*How to complete this task*
There is one span to output from the data below: the lines starting at the line with "r2SCAN+rVV10 gives wurtzite" and ending at the line with "HSE06 on r2SCAN". Output it exactly, ends included, nothing more.

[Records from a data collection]
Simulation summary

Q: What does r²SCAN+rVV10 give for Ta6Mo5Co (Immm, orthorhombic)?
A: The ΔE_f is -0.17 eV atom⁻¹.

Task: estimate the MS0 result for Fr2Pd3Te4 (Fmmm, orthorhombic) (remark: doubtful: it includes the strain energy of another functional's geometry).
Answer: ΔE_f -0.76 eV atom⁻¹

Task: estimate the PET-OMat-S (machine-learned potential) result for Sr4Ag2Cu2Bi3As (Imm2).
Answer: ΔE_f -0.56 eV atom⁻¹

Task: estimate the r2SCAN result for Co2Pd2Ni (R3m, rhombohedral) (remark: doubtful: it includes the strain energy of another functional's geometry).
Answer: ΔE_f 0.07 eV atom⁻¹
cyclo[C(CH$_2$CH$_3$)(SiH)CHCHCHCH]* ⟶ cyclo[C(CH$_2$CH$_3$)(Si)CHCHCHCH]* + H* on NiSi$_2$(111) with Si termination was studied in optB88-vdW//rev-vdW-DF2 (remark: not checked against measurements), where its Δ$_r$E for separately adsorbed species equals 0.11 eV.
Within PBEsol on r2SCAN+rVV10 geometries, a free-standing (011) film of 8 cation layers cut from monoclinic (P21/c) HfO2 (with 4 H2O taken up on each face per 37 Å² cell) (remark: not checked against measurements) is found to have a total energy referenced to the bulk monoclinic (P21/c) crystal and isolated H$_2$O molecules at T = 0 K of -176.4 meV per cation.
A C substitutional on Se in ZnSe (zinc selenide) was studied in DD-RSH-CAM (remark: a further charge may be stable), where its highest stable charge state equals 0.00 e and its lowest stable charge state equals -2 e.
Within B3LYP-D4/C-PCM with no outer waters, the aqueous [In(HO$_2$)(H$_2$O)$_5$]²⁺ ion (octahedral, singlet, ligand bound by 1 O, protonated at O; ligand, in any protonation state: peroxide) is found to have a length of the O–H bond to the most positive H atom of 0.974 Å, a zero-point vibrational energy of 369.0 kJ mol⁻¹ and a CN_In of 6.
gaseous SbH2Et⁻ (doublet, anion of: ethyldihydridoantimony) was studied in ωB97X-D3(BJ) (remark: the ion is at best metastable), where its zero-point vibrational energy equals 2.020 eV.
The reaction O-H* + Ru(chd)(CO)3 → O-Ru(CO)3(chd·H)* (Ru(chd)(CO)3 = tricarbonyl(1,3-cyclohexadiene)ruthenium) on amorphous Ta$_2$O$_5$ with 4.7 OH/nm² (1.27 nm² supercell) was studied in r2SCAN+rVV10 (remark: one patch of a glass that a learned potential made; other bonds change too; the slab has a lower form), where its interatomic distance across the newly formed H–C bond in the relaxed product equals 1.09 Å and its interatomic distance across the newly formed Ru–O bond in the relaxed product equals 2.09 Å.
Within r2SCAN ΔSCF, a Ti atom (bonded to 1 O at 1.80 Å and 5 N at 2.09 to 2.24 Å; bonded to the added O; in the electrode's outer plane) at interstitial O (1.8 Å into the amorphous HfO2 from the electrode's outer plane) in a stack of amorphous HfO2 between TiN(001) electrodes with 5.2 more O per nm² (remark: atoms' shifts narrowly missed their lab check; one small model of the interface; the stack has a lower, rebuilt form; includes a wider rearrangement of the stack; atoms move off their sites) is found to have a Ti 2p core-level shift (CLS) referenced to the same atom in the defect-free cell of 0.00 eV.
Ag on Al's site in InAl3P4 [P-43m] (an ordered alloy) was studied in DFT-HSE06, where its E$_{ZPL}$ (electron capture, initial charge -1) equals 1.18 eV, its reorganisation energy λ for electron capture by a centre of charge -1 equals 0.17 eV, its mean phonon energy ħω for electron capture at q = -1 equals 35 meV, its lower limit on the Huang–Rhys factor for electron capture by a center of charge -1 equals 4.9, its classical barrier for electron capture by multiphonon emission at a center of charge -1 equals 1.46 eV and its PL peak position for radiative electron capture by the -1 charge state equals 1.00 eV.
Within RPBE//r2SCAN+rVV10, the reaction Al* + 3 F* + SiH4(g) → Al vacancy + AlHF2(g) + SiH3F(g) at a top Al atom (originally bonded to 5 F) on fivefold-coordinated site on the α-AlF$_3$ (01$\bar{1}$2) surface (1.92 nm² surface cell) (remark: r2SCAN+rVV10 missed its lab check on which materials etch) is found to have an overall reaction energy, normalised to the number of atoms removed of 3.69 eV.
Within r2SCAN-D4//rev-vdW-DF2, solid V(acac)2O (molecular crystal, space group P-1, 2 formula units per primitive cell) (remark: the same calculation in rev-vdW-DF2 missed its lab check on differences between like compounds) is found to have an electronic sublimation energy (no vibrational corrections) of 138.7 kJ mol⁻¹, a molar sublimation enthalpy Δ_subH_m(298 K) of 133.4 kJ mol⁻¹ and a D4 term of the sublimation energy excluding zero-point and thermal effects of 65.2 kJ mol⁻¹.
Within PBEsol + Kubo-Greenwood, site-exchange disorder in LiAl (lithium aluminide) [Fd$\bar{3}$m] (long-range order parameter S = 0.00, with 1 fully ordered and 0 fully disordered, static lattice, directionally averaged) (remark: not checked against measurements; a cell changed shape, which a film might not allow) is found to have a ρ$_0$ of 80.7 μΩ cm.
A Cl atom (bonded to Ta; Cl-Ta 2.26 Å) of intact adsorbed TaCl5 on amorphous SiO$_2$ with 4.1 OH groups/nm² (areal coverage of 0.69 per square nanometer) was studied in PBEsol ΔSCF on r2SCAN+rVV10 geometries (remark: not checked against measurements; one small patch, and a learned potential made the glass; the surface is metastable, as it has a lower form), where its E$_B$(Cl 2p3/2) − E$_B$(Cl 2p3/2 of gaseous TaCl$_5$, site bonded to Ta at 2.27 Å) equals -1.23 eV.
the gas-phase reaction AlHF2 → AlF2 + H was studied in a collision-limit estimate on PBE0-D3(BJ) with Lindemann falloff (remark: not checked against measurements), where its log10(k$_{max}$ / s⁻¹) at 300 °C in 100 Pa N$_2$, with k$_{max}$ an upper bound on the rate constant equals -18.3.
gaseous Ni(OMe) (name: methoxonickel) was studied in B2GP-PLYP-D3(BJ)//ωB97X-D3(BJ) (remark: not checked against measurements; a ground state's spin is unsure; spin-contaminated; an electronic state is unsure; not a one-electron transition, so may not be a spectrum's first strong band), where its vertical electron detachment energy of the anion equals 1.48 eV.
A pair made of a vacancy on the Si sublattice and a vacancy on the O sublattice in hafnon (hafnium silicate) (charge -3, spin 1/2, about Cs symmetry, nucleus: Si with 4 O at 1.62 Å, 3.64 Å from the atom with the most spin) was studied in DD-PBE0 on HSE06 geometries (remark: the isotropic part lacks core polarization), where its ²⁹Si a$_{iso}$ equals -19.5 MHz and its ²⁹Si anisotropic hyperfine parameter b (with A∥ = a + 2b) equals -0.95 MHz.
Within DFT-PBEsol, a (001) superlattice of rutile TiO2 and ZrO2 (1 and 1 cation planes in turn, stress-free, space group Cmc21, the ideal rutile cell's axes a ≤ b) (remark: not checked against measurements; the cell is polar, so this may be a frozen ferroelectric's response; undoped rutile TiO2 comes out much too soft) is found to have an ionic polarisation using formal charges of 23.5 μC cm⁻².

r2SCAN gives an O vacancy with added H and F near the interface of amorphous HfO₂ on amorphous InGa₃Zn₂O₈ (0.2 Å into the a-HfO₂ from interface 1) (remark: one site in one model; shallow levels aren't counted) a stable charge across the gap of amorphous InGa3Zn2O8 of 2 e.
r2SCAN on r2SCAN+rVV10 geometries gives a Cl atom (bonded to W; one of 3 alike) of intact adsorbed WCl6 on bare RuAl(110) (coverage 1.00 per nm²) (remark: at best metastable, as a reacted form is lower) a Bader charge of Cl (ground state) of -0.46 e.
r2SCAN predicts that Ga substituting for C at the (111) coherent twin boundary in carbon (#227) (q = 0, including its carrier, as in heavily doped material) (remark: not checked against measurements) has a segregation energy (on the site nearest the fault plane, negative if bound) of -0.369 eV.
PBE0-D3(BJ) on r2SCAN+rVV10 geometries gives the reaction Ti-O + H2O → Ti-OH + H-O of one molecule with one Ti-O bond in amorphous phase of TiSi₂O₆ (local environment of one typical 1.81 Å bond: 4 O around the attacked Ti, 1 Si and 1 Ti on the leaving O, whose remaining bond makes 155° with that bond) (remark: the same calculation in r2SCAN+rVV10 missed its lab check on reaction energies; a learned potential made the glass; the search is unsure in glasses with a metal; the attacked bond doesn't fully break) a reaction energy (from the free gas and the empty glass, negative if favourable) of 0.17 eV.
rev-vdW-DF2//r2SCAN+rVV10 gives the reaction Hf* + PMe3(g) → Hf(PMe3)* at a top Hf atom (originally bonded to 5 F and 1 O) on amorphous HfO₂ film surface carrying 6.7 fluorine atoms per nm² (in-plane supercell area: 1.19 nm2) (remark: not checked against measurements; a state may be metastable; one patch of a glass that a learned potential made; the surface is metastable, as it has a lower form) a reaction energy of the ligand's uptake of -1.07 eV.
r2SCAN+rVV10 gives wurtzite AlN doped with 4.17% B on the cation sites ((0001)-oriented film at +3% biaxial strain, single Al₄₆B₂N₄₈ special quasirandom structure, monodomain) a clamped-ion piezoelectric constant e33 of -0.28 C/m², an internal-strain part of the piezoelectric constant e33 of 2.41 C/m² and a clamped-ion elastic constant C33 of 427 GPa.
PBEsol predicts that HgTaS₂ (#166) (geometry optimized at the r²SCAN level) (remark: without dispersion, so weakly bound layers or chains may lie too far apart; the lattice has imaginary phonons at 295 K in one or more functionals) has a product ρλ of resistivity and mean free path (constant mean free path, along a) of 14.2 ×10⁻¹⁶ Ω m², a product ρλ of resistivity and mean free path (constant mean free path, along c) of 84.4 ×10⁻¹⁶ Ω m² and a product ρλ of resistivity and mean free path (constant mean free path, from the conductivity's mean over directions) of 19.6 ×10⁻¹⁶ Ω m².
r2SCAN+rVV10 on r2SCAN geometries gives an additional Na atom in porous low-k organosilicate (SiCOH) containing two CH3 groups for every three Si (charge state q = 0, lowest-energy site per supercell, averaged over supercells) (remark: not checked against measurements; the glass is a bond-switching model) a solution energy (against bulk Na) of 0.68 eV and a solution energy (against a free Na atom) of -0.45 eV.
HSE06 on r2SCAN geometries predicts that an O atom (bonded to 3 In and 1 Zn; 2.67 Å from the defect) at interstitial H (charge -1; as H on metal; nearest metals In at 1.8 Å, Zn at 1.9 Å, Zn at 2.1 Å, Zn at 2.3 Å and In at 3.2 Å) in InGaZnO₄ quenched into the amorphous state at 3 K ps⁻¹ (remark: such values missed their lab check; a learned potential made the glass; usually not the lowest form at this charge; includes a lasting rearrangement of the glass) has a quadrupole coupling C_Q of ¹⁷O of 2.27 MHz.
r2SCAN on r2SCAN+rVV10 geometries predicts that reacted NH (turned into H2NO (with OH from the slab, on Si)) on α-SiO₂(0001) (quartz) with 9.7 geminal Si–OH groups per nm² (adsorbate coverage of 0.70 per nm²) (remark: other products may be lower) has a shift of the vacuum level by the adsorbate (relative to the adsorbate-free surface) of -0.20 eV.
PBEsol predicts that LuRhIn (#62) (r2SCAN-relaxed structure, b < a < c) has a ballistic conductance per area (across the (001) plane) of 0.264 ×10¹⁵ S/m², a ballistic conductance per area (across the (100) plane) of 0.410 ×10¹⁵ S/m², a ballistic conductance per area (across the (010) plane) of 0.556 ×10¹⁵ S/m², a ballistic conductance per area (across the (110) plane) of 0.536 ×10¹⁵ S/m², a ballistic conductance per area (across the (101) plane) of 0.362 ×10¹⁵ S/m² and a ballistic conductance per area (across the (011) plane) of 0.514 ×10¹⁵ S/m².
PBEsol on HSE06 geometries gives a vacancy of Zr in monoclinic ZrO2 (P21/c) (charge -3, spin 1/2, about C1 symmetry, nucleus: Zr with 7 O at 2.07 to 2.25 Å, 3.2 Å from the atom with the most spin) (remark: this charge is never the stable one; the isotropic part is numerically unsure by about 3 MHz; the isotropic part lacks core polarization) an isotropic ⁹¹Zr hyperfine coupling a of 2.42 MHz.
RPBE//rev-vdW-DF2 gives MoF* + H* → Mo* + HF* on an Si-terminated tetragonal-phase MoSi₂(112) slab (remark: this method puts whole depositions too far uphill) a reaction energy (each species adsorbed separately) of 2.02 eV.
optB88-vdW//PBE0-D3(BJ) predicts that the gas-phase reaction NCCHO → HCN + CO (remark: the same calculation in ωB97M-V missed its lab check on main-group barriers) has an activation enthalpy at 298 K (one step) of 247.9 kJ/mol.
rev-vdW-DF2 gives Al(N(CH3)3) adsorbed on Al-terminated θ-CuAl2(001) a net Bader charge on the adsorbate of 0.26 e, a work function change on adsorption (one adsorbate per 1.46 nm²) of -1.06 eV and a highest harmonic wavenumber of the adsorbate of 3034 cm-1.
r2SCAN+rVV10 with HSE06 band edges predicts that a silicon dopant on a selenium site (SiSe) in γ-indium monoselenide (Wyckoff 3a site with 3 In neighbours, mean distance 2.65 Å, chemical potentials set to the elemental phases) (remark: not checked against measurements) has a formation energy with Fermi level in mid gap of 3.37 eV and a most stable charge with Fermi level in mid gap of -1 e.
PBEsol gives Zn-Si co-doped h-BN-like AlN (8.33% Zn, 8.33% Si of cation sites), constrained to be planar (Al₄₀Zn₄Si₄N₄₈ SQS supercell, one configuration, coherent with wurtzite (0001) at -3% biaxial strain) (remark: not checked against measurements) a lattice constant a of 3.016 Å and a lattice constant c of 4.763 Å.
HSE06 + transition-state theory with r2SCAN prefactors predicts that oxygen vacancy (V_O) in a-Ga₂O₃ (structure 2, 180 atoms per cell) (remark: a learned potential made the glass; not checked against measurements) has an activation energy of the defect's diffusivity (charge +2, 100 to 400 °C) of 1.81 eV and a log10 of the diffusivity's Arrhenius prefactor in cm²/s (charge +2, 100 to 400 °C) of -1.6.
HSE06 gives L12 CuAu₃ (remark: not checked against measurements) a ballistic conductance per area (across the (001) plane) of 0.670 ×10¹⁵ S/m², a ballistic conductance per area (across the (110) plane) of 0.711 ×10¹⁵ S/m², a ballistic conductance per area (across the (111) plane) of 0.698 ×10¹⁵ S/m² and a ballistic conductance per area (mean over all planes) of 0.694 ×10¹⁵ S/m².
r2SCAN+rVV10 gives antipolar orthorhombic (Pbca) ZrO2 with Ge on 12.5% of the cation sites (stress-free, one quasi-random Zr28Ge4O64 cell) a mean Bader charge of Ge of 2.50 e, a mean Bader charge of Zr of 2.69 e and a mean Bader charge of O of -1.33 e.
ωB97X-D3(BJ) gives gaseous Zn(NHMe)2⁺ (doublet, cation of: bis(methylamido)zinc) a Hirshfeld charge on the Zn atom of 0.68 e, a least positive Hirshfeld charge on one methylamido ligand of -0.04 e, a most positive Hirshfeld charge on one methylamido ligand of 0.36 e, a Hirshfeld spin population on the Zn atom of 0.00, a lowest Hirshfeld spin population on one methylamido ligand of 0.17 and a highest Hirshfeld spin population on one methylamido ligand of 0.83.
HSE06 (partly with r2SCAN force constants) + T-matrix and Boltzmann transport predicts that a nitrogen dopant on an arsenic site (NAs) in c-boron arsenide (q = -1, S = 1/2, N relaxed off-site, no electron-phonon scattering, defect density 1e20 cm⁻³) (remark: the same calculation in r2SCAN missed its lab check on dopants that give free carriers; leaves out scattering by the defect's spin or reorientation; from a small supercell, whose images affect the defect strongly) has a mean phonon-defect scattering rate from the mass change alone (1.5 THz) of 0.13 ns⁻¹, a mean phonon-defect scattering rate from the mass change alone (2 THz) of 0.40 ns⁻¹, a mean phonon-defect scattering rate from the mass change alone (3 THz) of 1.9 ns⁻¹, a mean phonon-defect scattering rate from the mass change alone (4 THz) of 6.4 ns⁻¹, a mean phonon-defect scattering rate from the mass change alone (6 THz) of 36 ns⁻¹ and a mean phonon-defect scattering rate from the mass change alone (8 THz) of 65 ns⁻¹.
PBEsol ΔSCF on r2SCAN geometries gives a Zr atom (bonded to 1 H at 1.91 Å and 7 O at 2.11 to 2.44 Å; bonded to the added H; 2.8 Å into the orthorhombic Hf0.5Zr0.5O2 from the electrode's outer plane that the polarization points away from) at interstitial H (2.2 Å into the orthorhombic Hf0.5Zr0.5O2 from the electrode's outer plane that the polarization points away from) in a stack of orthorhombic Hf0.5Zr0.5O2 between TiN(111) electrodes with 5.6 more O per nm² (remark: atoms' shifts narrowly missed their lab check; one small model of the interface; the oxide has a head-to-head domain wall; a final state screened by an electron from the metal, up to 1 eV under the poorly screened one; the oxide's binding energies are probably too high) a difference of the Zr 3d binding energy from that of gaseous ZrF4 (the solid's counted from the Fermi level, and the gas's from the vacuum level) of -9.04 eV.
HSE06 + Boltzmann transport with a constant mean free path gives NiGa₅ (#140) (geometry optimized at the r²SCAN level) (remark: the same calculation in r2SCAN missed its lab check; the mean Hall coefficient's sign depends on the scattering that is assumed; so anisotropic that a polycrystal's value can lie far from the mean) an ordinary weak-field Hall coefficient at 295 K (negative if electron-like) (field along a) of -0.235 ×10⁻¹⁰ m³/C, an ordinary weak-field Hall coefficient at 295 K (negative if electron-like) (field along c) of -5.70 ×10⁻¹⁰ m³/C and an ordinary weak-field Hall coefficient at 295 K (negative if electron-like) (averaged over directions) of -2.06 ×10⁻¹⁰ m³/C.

*Expected answer*
r2SCAN+rVV10 gives wurtzite AlN doped with 4.17% B on the cation sites ((0001)-oriented film at +3% biaxial strain, single Al₄₆B₂N₄₈ special quasirandom structure, monodomain) a clamped-ion piezoelectric constant e33 of -0.28 C/m², an internal-strain part of the piezoelectric constant e33 of 2.41 C/m² and a clamped-ion elastic constant C33 of 427 GPa.
PBEsol predicts that HgTaS₂ (#166) (geometry optimized at the r²SCAN level) (remark: without dispersion, so weakly bound layers or chains may lie too far apart; the lattice has imaginary phonons at 295 K in one or more functionals) has a product ρλ of resistivity and mean free path (constant mean free path, along a) of 14.2 ×10⁻¹⁶ Ω m², a product ρλ of resistivity and mean free path (constant mean free path, along c) of 84.4 ×10⁻¹⁶ Ω m² and a product ρλ of resistivity and mean free path (constant mean free path, from the conductivity's mean over directions) of 19.6 ×10⁻¹⁶ Ω m².
r2SCAN+rVV10 on r2SCAN geometries gives an additional Na atom in porous low-k organosilicate (SiCOH) containing two CH3 groups for every three Si (charge state q = 0, lowest-energy site per supercell, averaged over supercells) (remark: not checked against measurements; the glass is a bond-switching model) a solution energy (against bulk Na) of 0.68 eV and a solution energy (against a free Na atom) of -0.45 eV.
HSE06 on r2SCAN geometries predicts that an O atom (bonded to 3 In and 1 Zn; 2.67 Å from the defect) at interstitial H (charge -1; as H on metal; nearest metals In at 1.8 Å, Zn at 1.9 Å, Zn at 2.1 Å, Zn at 2.3 Å and In at 3.2 Å) in InGaZnO₄ quenched into the amorphous state at 3 K ps⁻¹ (remark: such values missed their lab check; a learned potential made the glass; usually not the lowest form at this charge; includes a lasting rearrangement of the glass) has a quadrupole coupling C_Q of ¹⁷O of 2.27 MHz.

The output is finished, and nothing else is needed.